AIM OF THE EXERCISE
Once you have read the records below, print them again exactly as they stand.

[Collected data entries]
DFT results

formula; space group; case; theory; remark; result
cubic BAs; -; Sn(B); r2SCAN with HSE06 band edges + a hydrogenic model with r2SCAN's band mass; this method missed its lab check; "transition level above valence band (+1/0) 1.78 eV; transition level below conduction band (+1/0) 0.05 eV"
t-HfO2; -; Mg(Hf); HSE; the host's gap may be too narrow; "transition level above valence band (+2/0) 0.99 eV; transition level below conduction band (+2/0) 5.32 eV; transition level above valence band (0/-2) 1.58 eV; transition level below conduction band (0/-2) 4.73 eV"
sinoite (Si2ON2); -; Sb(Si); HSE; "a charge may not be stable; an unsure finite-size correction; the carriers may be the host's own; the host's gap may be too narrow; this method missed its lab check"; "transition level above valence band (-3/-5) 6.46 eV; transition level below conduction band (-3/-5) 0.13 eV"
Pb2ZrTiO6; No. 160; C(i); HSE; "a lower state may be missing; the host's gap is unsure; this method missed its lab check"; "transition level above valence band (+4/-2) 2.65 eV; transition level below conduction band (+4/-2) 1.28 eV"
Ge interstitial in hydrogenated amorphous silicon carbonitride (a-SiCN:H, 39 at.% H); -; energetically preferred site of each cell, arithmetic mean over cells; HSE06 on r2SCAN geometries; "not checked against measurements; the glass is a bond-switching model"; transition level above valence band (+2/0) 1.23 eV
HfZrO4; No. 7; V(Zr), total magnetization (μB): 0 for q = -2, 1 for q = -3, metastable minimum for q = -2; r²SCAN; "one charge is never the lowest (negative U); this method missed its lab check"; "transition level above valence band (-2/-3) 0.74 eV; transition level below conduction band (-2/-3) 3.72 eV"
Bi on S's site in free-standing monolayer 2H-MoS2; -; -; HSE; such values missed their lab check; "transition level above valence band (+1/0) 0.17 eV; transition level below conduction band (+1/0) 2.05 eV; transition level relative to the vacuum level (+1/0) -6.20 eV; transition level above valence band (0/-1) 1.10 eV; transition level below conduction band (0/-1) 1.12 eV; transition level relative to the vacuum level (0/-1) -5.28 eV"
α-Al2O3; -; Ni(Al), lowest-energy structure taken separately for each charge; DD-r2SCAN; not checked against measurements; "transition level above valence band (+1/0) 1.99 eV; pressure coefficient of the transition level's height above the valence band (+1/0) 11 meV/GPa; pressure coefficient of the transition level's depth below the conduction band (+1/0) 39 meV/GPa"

SOLUTION TO THIS EXERCISE
DFT results

formula; space group; case; theory; remark; result
cubic BAs; -; Sn(B); r2SCAN with HSE06 band edges + a hydrogenic model with r2SCAN's band mass; this method missed its lab check; "transition level above valence band (+1/0) 1.78 eV; transition level below conduction band (+1/0) 0.05 eV"
t-HfO2; -; Mg(Hf); HSE; the host's gap may be too narrow; "transition level above valence band (+2/0) 0.99 eV; transition level below conduction band (+2/0) 5.32 eV; transition level above valence band (0/-2) 1.58 eV; transition level below conduction band (0/-2) 4.73 eV"
sinoite (Si2ON2); -; Sb(Si); HSE; "a charge may not be stable; an unsure finite-size correction; the carriers may be the host's own; the host's gap may be too narrow; this method missed its lab check"; "transition level above valence band (-3/-5) 6.46 eV; transition level below conduction band (-3/-5) 0.13 eV"
Pb2ZrTiO6; No. 160; C(i); HSE; "a lower state may be missing; the host's gap is unsure; this method missed its lab check"; "transition level above valence band (+4/-2) 2.65 eV; transition level below conduction band (+4/-2) 1.28 eV"
Ge interstitial in hydrogenated amorphous silicon carbonitride (a-SiCN:H, 39 at.% H); -; energetically preferred site of each cell, arithmetic mean over cells; HSE06 on r2SCAN geometries; "not checked against measurements; the glass is a bond-switching model"; transition level above valence band (+2/0) 1.23 eV
HfZrO4; No. 7; V(Zr), total magnetization (μB): 0 for q = -2, 1 for q = -3, metastable minimum for q = -2; r²SCAN; "one charge is never the lowest (negative U); this method missed its lab check"; "transition level above valence band (-2/-3) 0.74 eV; transition level below conduction band (-2/-3) 3.72 eV"
Bi on S's site in free-standing monolayer 2H-MoS2; -; -; HSE; such values missed their lab check; "transition level above valence band (+1/0) 0.17 eV; transition level below conduction band (+1/0) 2.05 eV; transition level relative to the vacuum level (+1/0) -6.20 eV; transition level above valence band (0/-1) 1.10 eV; transition level below conduction band (0/-1) 1.12 eV; transition level relative to the vacuum level (0/-1) -5.28 eV"
α-Al2O3; -; Ni(Al), lowest-energy structure taken separately for each charge; DD-r2SCAN; not checked against measurements; "transition level above valence band (+1/0) 1.99 eV; pressure coefficient of the transition level's height above the valence band (+1/0) 11 meV/GPa; pressure coefficient of the transition level's depth below the conduction band (+1/0) 39 meV/GPa"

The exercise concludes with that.